_Work to complete_: Once you reach the line containing "[GGA-PBEsol] W2N [I41/amd]: calculated" in the data below, restate each line word for word up to and including the one containing "A: The mean".

_Supplied entries_:
——————————
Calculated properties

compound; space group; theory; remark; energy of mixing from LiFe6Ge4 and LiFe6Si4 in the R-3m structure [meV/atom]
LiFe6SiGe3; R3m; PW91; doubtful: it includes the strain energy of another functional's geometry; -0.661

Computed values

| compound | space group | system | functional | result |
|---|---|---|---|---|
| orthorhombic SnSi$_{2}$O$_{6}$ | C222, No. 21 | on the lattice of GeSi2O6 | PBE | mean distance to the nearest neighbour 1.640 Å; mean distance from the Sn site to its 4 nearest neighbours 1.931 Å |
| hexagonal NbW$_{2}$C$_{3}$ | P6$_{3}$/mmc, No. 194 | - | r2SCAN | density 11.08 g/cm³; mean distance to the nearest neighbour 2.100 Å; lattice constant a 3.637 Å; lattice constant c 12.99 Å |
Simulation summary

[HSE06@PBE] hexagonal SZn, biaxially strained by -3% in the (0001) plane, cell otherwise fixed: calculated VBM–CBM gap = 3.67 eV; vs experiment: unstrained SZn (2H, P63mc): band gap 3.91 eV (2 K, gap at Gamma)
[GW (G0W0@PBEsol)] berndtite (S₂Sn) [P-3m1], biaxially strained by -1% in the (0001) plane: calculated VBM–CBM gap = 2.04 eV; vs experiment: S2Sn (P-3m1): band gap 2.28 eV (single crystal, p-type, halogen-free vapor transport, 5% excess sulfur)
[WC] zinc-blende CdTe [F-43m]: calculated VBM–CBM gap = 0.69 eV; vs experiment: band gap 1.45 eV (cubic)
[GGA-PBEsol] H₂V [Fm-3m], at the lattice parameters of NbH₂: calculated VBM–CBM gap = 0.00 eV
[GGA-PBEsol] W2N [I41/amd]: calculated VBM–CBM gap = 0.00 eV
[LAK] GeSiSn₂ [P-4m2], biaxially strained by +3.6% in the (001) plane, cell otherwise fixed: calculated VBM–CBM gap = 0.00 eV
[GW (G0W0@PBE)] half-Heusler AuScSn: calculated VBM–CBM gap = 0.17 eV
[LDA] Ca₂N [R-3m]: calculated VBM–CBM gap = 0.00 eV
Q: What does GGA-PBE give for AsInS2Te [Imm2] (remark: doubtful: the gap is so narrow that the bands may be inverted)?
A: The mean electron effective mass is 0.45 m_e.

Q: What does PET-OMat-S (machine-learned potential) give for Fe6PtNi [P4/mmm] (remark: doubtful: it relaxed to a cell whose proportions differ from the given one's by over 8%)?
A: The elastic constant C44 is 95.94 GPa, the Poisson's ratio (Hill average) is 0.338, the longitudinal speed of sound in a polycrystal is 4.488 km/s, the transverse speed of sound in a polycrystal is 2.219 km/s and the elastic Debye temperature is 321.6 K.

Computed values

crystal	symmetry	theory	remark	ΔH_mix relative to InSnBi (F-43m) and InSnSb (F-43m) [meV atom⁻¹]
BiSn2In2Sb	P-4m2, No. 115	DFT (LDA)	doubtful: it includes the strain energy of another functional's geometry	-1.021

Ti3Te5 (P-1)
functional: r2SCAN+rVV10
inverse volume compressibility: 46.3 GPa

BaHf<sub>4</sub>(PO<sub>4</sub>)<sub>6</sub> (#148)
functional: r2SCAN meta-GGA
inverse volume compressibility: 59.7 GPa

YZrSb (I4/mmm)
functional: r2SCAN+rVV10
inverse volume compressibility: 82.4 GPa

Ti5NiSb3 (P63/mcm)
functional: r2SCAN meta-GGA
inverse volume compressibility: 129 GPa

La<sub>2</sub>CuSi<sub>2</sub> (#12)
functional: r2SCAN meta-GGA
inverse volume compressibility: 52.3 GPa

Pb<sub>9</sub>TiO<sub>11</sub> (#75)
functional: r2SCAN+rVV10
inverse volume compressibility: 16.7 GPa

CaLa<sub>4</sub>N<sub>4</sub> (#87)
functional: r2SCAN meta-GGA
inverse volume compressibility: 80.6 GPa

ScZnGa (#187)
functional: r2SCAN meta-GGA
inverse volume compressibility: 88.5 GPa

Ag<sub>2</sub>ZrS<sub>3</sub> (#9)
——————————
_Written reply_:
[GGA-PBEsol] W2N [I41/amd]: calculated VBM–CBM gap = 0.00 eV
[LAK] GeSiSn₂ [P-4m2], biaxially strained by +3.6% in the (001) plane, cell otherwise fixed: calculated VBM–CBM gap = 0.00 eV
[GW (G0W0@PBE)] half-Heusler AuScSn: calculated VBM–CBM gap = 0.17 eV
[LDA] Ca₂N [R-3m]: calculated VBM–CBM gap = 0.00 eV
Q: What does GGA-PBE give for AsInS2Te [Imm2] (remark: doubtful: the gap is so narrow that the bands may be inverted)?
A: The mean electron effective mass is 0.45 m_e.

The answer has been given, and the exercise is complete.